EXERCISE DIRECTIONS:
Report only how many lines in the material contain "machine".
──────
First-principles data

Compound	Space group	Case	Functional	Remark	Result
barium boride (BaB6)	Pm-3m	substitutional Sr on the Ba site (Sr(Ba)), sublattice concentration 1/8	hybrid DFT (HSE06)	-	calculated largest eigenvalue gap in the neighborhood of the Fermi level 0.381 eV; calculated electronic gap between occupied and empty levels 0.381 eV
Y4AlSe2	P21/m	neutral vacancy on the Y sublattice (V(Y)) (next to 2 Al and 2 Se), 28 atoms per supercell	DFT (LDA)	-	average DOS within approximately ±0.4 eV of the Fermi level 0.715 states/eV per atom
YInSe3	P3m1	substitutional Te on the Se site (Te(Se)) (next to 1 In), sublattice concentration 1/27	PBEsol0	-	calculated largest eigenvalue gap in the neighborhood of the Fermi level 2.026 eV; calculated electronic gap between occupied and empty levels 2.026 eV
Zn3SSe2	P3m1	neutral vacancy on the Zn sublattice (V(Zn)) (site 4 of 6), 36 atoms per supercell	BLYP	doubtful	total spin magnetic moment of the cell 0.000 μ_B
ordered FeS0.5Se0.5	P4mm	neutral vacancy on the Fe sublattice (V(Fe)), vs. pure elements, 32 atoms/cell	r2SCAN+rVV10	doubtful: it includes the strain energy of another functional's geometry	defect formation energy 0.5 eV
WFe4Al	F-43m	-	DFT-PBEsol	-	average DOS within approximately ±0.4 eV of the Fermi level 1.013 states/eV per atom; spin polarization near E_F -11.48 %; maximum site-projected spin moment 1.534 μ_B
Ca2AlBiO6	P21/c	(010) facet, thickness t = 5.6 Å	DFT (LDA)	-	calculated lowest direct bandgap 1.195 eV
alpha-dimagnesium tricarbide	-	substitutional Mn on the Mg site (Mn(Mg)), sublattice concentration 1/16	r2SCAN+rVV10	-	total spin magnetic moment of the cell 5 μ_B; maximum site-projected spin moment 4.022 μ_B
MgPb3Se2Te2	R3m	neutral Te on the Pb site (Te(Pb)) (site 2 of 3), 32 atoms per supercell	hybrid DFT (HSE06)	-	calculated largest eigenvalue gap in the neighborhood of the Fermi level 0.773 eV; calculated electronic gap between occupied and empty levels 0.773 eV
ordered MoTe1.5Se0.5	-	two-dimensional crystal	DFT-PBEsol	doubtful	E_vac − E_VBM 4.9 eV
Pt6Cu5As	Immm	-	DFT (LDA)	-	average DOS within approximately ±0.4 eV of the Fermi level 0.470 states/eV per atom
scheelite zirconium orthogermanate	-	substitutional Rh on the Zr site (Rh(Zr)), sublattice concentration 1/8	DFT (r2SCAN)	-	total spin magnetic moment of the cell 1 μ_B; maximum site-projected spin moment 0.600 μ_B
Cs2ZnSnTe4	I-42m	-	DFT (r2SCAN)	-	effective mass of electrons 0.44 m_0
Rb2TlBr3	Immm	-	DFT-PBEsol	-	aggregate shear-wave velocity V_S 1.264 km/s; θ_D from elastic constants 124.8 K
Sr3Au2Sn2	C2/m	-	PET-OMat-S (machine-learned potential)	-	bulk modulus 38 GPa
ScCuGe	P-62m	(10-10) facet, thickness t = 5.6 Å	DFT-PBEsol	-	average DOS within approximately ±0.2 eV of the Fermi level 0.473 states/eV per atom
K4BeP2	R-3m	(11-20) facet, thickness t = 5.5 Å	HSEsol	-	calculated E_gap 1.0 eV
Pt2Ni3B2	C2/m	neutral Ni vacancy (4-fold site), 35-atom cell, from the pure elements	r2SCAN+rVV10	doubtful: it includes the strain energy of another functional's geometry	defect formation energy 0.9 eV
Mg3HfTiMnN6	C2	-	WC	-	net spin moment 0.2 Bohr magnetons per atom
EuCdSn	P63mc	(10-10) facet, thickness t = 16.9 Å	MACE-MPA-0 (machine-learned potential)	-	γ_surf 0.8 J/m²
Au3Ag2In4	P3m1	-	WC	doubtful: it includes the strain energy of another functional's geometry	enthalpy of formation -0.1 eV per atom
La2AsSe	P4/mmm	(110) surface, 6.1 Å film	DFT-PBEsol	-	work function φ 2.9 eV
Ge2Bi2Se5	Cm	-	DFT (r2SCAN)	-	mean interatomic distance between bismuth and its 6 nearest neighbouring atoms 2.950 Å
MgTe	P42/mnm	(100) surface, 3.9 Å film	HSEsol	-	E_vac − E_VBM 6.3 eV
──────
YOUR SOLUTION:
2